PROBLEM DESCRIPTION: Go through the records below and return each line that has "film" in it.

GIVEN INFORMATION:
=======

trigonal Ga5Al3N6As2 (space group P3m1), neutral As on the Ga site (site 5 of 5), calculated in a cell of 48 atoms by DFT-PBEsol -> density of states within about 0.4 eV of the Fermi level 0.096 states/eV per atom
monoclinic Y3Cu4Zn2 (space group C2/m) by DFT-PBEsol -> volume 18 Å³ per atom
MgPdAuZn, (110) film, about 13 Å thick, with Ag for the outermost Au by BEEF-vdW -> density of states within about 0.2 eV of the Fermi level 0.386 states/eV per atom
BaMgBiF (space group P4/nmm), Fe substituting for Mg, 1 in 8 by r²SCAN+rVV10 -> net spin moment of the cell 4 μB, largest spin moment on one atom 3.416 μB
Mg3WO6 (space group R-3), Mo substituting for W (site 1 of 2), 1 in 4 by HISS -> calculated widest gap near the Fermi level 4.753 eV, calculated gap between filled and empty levels 4.753 eV
monoclinic Zr3Ga7 (100) (space group C2/m), slab thickness = 15.0 Å by WC -> density of states within about 0.2 eV of the Fermi level 0.412 states/eV per atom
rhombohedral K2InBiCl6 (space group R3), Ba at the K position (site 2 of 2), 1 out of 8 by r²SCAN+D3(BJ) -> substitution energy -0.5 eV
Mg3Y3PtPd2 (space group P-62m), (10-10) surface, 19.0 Å film by DFT-PBEsol -> calculated band gap 0.0 eV
Sn6Ge7Si3 (space group Pm), neutral Sn vacancy (site 2 of 6), 32-atom cell by DFT-r2SCAN -> mean outward shift of the defect site's first shell of neighbours -0.720 Å, largest shift of a host atom 2.356 Å
CaMgAuAl (space group C2/m) by PET-MAD-S 1.6 (machine-learned potential) -> volume 22 Å³ per atom
triclinic Ag7Cu (space group P-1), neutral vacancy on the Ag sublattice (site 4 of 4), Cu-rich environment, 24 atoms per supercell by DFT-PBEsol -> formation energy 1.1 eV
Au3In4Sn2 (space group P-3m1), neutral Sn vacancy, 36-atom cell by r²SCAN+SOC -> density of states within about 0.4 eV of the Fermi level 0.362 states/eV per atom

=======

EXERCISE RESULT:
MgPdAuZn, (110) film, about 13 Å thick, with Ag for the outermost Au by BEEF-vdW -> density of states within about 0.2 eV of the Fermi level 0.386 states/eV per atom
Mg3Y3PtPd2 (space group P-62m), (10-10) surface, 19.0 Å film by DFT-PBEsol -> calculated band gap 0.0 eV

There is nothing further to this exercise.